TASK DESCRIPTION:
Scan the entries for the word "edge", and copy every line where it appears.

Start of EXTRACTED ENTRIES

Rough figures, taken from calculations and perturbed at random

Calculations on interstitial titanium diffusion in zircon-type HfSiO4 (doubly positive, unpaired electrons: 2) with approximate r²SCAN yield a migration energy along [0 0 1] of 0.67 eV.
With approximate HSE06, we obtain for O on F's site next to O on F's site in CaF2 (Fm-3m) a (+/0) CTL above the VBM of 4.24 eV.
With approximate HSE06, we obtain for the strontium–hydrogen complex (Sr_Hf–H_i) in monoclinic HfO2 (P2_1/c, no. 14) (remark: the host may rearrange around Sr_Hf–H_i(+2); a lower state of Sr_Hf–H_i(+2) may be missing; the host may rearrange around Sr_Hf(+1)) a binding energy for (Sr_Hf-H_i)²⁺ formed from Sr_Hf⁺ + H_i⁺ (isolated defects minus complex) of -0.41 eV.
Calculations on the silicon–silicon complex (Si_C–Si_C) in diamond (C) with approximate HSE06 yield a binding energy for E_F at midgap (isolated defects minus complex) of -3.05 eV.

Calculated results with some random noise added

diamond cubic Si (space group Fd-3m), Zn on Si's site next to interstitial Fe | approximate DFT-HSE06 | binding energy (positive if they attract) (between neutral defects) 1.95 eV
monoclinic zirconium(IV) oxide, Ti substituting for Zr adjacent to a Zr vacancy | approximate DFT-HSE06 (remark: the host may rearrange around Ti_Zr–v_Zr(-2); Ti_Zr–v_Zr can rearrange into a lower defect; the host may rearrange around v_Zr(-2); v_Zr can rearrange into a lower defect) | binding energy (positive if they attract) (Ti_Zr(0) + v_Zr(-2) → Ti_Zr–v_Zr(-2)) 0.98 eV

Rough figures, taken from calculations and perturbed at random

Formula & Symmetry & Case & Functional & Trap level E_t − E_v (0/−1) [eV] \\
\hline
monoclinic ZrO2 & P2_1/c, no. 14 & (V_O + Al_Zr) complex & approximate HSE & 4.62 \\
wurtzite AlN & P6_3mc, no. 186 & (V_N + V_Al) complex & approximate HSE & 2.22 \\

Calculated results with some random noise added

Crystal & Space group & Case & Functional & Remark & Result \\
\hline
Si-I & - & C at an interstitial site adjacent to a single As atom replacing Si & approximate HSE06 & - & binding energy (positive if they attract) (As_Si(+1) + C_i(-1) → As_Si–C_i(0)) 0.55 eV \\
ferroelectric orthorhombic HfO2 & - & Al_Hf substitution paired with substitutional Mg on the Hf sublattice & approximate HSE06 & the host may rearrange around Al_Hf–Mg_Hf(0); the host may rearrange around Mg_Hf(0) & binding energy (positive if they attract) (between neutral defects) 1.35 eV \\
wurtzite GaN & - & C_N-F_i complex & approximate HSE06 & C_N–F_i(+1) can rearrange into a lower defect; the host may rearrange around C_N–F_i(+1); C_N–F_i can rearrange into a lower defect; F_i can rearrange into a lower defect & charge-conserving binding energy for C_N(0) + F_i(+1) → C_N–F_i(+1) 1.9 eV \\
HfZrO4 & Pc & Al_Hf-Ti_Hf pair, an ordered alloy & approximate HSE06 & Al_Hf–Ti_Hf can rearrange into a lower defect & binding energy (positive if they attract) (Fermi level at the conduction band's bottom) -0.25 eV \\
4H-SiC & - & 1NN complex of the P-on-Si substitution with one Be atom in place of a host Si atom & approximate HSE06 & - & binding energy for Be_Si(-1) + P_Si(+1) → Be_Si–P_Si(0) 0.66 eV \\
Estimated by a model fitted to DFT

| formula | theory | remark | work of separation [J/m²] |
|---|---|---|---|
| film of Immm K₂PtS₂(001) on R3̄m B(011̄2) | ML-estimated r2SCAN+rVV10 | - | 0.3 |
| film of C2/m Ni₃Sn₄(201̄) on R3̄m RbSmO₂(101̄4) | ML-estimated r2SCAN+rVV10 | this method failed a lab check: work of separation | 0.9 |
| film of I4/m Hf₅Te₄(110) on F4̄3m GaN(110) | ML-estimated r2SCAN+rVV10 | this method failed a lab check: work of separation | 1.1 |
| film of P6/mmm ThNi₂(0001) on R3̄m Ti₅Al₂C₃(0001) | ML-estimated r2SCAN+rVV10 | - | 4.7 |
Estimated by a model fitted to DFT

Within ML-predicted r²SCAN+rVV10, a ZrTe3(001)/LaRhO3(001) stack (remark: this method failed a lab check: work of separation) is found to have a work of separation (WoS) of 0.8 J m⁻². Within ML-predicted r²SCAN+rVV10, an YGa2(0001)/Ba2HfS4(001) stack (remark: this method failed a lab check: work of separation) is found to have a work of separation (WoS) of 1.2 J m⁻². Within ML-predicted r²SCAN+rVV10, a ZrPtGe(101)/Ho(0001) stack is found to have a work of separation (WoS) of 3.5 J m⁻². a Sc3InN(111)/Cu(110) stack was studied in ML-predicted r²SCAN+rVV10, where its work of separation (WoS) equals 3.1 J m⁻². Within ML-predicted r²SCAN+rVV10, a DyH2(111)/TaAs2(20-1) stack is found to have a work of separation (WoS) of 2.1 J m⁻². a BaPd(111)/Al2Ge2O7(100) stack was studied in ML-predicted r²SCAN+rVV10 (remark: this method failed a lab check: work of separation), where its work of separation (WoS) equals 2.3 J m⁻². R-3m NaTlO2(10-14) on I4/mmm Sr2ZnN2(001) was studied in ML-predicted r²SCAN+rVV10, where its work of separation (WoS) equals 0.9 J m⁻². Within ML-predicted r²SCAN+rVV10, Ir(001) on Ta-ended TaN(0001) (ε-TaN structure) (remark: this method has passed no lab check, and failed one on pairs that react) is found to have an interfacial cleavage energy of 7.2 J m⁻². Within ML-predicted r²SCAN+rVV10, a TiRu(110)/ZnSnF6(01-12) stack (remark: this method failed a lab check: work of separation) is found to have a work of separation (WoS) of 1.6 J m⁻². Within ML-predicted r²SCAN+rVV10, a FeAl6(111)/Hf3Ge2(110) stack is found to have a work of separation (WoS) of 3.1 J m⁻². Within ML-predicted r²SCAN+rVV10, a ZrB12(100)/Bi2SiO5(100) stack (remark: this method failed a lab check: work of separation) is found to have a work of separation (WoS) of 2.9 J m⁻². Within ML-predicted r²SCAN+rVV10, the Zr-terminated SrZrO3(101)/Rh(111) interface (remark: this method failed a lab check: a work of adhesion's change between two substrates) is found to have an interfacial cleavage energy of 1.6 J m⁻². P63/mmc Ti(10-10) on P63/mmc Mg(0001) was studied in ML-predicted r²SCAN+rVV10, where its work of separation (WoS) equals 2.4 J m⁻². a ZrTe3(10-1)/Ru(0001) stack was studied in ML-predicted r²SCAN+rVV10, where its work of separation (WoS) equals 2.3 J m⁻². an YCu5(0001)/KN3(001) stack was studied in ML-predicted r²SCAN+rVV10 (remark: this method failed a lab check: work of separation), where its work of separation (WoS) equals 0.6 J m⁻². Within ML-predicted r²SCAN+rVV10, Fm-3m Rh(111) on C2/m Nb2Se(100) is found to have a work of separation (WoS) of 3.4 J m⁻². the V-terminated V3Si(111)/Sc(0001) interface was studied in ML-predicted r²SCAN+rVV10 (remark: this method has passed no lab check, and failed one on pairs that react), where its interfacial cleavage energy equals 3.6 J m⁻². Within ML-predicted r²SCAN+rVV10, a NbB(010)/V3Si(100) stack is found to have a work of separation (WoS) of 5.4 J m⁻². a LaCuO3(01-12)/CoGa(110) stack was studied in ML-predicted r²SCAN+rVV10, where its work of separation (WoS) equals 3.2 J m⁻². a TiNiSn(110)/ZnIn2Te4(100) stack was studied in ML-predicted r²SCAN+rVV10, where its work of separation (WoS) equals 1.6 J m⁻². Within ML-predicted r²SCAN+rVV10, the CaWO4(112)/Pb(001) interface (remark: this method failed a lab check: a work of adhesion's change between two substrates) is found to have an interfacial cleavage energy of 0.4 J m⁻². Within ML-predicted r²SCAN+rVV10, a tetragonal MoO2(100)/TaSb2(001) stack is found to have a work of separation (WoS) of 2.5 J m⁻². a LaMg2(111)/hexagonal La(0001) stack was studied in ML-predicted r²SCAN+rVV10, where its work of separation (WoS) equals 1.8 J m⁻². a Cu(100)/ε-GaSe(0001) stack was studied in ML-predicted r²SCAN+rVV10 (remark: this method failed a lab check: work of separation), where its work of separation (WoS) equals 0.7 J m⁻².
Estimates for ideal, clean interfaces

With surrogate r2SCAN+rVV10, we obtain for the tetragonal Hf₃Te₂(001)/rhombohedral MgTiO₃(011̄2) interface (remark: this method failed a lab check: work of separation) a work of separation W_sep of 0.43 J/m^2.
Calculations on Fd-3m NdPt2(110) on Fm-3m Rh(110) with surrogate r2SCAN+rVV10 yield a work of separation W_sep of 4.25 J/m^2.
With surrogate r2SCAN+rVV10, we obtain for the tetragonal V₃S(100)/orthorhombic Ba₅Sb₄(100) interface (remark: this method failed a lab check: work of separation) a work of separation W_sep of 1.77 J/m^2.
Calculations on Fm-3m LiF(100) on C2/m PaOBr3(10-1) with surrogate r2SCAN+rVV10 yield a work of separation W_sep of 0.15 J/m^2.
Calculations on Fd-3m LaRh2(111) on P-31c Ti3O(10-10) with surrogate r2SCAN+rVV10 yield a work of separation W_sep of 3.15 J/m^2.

End of EXTRACTED ENTRIES
Start of EXTRACTED ENTRIES

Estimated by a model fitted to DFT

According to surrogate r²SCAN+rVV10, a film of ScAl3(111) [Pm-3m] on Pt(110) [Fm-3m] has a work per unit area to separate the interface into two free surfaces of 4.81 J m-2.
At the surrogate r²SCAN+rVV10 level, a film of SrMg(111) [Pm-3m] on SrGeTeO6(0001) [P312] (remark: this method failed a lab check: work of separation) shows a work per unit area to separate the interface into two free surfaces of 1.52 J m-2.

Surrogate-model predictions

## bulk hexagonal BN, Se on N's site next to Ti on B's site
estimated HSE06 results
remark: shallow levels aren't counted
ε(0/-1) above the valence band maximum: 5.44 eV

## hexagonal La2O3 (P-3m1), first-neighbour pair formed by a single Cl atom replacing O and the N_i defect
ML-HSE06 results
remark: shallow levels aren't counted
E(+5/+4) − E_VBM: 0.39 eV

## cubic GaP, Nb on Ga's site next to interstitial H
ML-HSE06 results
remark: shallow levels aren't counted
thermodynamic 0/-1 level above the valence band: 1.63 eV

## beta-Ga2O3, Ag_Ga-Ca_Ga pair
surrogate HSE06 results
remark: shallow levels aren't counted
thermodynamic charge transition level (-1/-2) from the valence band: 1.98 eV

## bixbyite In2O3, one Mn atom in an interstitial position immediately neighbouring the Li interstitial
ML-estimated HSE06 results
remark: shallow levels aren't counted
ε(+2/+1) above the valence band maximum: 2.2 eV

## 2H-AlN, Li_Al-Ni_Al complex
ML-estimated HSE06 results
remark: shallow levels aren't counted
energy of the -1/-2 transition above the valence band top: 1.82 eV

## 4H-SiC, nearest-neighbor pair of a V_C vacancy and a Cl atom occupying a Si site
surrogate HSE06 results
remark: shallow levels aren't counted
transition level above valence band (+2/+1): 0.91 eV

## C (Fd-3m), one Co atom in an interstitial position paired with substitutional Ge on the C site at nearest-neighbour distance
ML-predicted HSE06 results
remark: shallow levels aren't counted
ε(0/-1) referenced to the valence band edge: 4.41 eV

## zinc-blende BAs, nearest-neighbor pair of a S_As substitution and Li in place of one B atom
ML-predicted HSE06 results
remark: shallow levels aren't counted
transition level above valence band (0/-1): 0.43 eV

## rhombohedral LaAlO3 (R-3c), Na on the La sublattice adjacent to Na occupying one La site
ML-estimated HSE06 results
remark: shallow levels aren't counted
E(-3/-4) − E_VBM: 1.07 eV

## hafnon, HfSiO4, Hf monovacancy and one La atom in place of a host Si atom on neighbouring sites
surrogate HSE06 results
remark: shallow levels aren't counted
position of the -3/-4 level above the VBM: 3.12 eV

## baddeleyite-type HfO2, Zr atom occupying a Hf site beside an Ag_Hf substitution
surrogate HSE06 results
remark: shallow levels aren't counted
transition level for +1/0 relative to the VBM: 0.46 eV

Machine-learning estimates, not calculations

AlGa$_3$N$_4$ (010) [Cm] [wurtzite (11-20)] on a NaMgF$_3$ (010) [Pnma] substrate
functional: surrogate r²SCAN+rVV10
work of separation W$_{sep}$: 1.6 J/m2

End of EXTRACTED ENTRIES
Start of EXTRACTED ENTRIES

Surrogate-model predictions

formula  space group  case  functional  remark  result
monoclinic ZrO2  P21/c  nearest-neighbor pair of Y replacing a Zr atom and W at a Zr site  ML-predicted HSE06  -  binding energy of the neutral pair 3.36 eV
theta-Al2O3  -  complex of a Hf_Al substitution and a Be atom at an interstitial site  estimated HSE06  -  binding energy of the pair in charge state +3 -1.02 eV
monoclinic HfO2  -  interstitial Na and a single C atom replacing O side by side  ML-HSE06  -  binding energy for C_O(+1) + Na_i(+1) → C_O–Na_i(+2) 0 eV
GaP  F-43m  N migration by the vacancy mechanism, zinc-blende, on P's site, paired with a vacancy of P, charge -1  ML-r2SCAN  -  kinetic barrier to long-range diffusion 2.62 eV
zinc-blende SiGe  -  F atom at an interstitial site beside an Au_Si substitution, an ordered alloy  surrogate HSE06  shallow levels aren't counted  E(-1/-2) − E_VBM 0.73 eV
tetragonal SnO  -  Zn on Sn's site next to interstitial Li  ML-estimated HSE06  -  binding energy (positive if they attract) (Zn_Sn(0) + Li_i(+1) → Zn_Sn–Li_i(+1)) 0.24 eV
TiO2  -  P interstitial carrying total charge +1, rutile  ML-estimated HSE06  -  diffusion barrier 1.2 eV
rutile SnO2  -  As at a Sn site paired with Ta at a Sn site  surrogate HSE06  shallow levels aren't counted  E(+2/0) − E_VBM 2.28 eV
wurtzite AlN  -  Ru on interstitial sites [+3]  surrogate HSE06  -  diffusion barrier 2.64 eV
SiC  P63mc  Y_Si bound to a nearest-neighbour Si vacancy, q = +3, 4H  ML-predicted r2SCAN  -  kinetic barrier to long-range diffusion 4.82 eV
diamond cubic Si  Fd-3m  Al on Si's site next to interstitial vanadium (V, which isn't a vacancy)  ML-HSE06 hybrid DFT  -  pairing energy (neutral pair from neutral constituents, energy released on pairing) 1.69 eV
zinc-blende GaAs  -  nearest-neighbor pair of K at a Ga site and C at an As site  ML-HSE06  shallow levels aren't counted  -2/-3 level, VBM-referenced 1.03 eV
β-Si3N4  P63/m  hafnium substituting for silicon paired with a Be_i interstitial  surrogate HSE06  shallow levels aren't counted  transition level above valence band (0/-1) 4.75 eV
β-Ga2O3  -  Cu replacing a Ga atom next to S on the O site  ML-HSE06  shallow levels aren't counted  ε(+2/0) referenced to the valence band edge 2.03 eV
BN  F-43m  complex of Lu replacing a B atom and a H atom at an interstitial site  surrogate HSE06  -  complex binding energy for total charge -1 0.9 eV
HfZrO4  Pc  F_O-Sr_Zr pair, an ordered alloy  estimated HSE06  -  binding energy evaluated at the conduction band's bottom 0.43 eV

End of EXTRACTED ENTRIES

TASK OUTPUT:
ε(0/-1) referenced to the valence band edge: 4.41 eV
β-Ga2O3  -  Cu replacing a Ga atom next to S on the O site  ML-HSE06  shallow levels aren't counted  ε(+2/0) referenced to the valence band edge 2.03 eV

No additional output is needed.